**Your goal:** Copy exactly, and only, the lines from the one containing "Within r2SCAN, rhombohedral" through the last line of the records below.

##### Supplied data #####

According to PBEsol, C3Hf4N5Zr4 in Cm, #8 has a cell volume per atom of 12 Å3/atom.
According to PBEsol, a two-dimensional (2D) nanosheet of GeSb2Se2Te2 (-1.5% biaxial strain in its plane) has a calculated electronic band gap of 0.5 eV.
At the PBE+D3 level, In3Al3PAs5 in P3m1 (remark: doubtful: it includes the strain energy of another functional's geometry) shows a ΔE_f of -0.3 eV per atom.
According to PET-OMAD-S (machine-learned potential), Ni3Pd2PtSi3 in Amm2, #38 (+1.6% biaxial strain in the (010) plane) has a cell volume per atom of 13 Å3/atom.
Within r2SCAN+rVV10, cubic Cl₆Rb₂S (Fm-3m, no. 225) is found to have a net magnetic moment μ of 0.00 Bohr magnetons per atom.
Within r2SCAN, orthorhombic CaCoC₂H (Amm2, no. 38) is found to have a maximum on-site magnetic moment of 0.90 μB, a saturation magnetization of 0.00 T, a magnitude of the spin polarisation P at the Fermi energy of 0.0 % and a ferromagnetic stabilization energy relative to the lowest competing magnetic order of -4.9 meV per magnetic atom.
In the lab, CrN (fcc, Fm-3m) shows a density of 6.12 g/cm³. In the lab, CrN (rock-salt, Fm-3m) shows a cohesive energy of 5.15 eV per atom. hexagonal chromium nitride (CrN) (P6₃mc, no. 186) was studied in PBE, where its crystallographic density D_x equals 6.69 g/cc, its E_compound − E_competing phases equals -138 meV atom⁻¹, its cohesive energy equals 5.21 eV per atom and its DOS(E_F) equals 0.50 per eV per atom.
Within r2SCAN, rhombohedral KNbO₂ (potassium niobium oxide) (R-3m, no. 166) is found to have a net magnetic moment μ of 0.00 Bohr magnetons per atom.
SrSi2 (P4332) was studied in r2SCAN+rVV10, where its modulus of rigidity (G) equals 36 GPa and its modulus of elasticity in tension equals 91 GPa.
Within r2SCAN, monoclinic TlFe₂Se₂ (thallium iron selenide) (C2/m, no. 12) is found to have a crystallographic density D_x of 7.33 g/cc and a cohesive energy of 3.65 eV per atom.
tetragonal cadmium sulfate (CdSO₄) (I4₁/a, no. 88) was studied in r2SCAN, where its net magnetic moment μ equals 0.00 Bohr magnetons per atom.
Within PBE, Ca2Hf5O12 (P1) is found to have a V/N of 12.8 Å^3/atom.
Within r2SCAN+rVV10, TlBiS2 (C2/c) is found to have a net magnetic moment μ of 0.00 Bohr magnetons per atom.
monoclinic TlScZrS₆ (thallium scandium zirconium sulfide) (C2/c, no. 15) was studied in HSE06, where its calculated lowest direct bandgap equals 1.90 eV.
CaLa2Pt3Bi4 (I-42d) was studied in r2SCAN, where its V/N equals 26.5 Å^3/atom.
rhombohedral Lu₂Ni₁₄As₃ (lutetium nickel arsenide) (R-3m, no. 166) was studied in r2SCAN, where its net magnetic moment μ equals 0.00 Bohr magnetons per atom.
TlCuHfTe3 (Cmcm) was studied in r2SCAN+rVV10, where its E_form equals -0.62 eV per atom.
Within r2SCAN+U, monoclinic Br₅CoFSn (P2₁, no. 4) is found to have a crystallographic density D_x of 4.19 g/cc and an E_compound − E_competing phases of 30 meV atom⁻¹.
cubic K₂TiIrO₆ (potassium titanium iridium oxide) (Fm-3m, no. 225) was studied in r2SCAN, where its net magnetic moment μ equals 0.00 Bohr magnetons per atom.
triclinic LiClO₄·H₂O (P1, no. 1) was studied in r2SCAN+rVV10, where its crystallographic density D_x equals 1.72 g/cc and its cohesive energy equals 3.22 eV per atom.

#####

**Solution:**
Within r2SCAN, rhombohedral KNbO₂ (potassium niobium oxide) (R-3m, no. 166) is found to have a net magnetic moment μ of 0.00 Bohr magnetons per atom.
SrSi2 (P4332) was studied in r2SCAN+rVV10, where its modulus of rigidity (G) equals 36 GPa and its modulus of elasticity in tension equals 91 GPa.
Within r2SCAN, monoclinic TlFe₂Se₂ (thallium iron selenide) (C2/m, no. 12) is found to have a crystallographic density D_x of 7.33 g/cc and a cohesive energy of 3.65 eV per atom.
tetragonal cadmium sulfate (CdSO₄) (I4₁/a, no. 88) was studied in r2SCAN, where its net magnetic moment μ equals 0.00 Bohr magnetons per atom.
Within PBE, Ca2Hf5O12 (P1) is found to have a V/N of 12.8 Å^3/atom.
Within r2SCAN+rVV10, TlBiS2 (C2/c) is found to have a net magnetic moment μ of 0.00 Bohr magnetons per atom.
monoclinic TlScZrS₆ (thallium scandium zirconium sulfide) (C2/c, no. 15) was studied in HSE06, where its calculated lowest direct bandgap equals 1.90 eV.
CaLa2Pt3Bi4 (I-42d) was studied in r2SCAN, where its V/N equals 26.5 Å^3/atom.
rhombohedral Lu₂Ni₁₄As₃ (lutetium nickel arsenide) (R-3m, no. 166) was studied in r2SCAN, where its net magnetic moment μ equals 0.00 Bohr magnetons per atom.
TlCuHfTe3 (Cmcm) was studied in r2SCAN+rVV10, where its E_form equals -0.62 eV per atom.
Within r2SCAN+U, monoclinic Br₅CoFSn (P2₁, no. 4) is found to have a crystallographic density D_x of 4.19 g/cc and an E_compound − E_competing phases of 30 meV atom⁻¹.
cubic K₂TiIrO₆ (potassium titanium iridium oxide) (Fm-3m, no. 225) was studied in r2SCAN, where its net magnetic moment μ equals 0.00 Bohr magnetons per atom.
triclinic LiClO₄·H₂O (P1, no. 1) was studied in r2SCAN+rVV10, where its crystallographic density D_x equals 1.72 g/cc and its cohesive energy equals 3.22 eV per atom.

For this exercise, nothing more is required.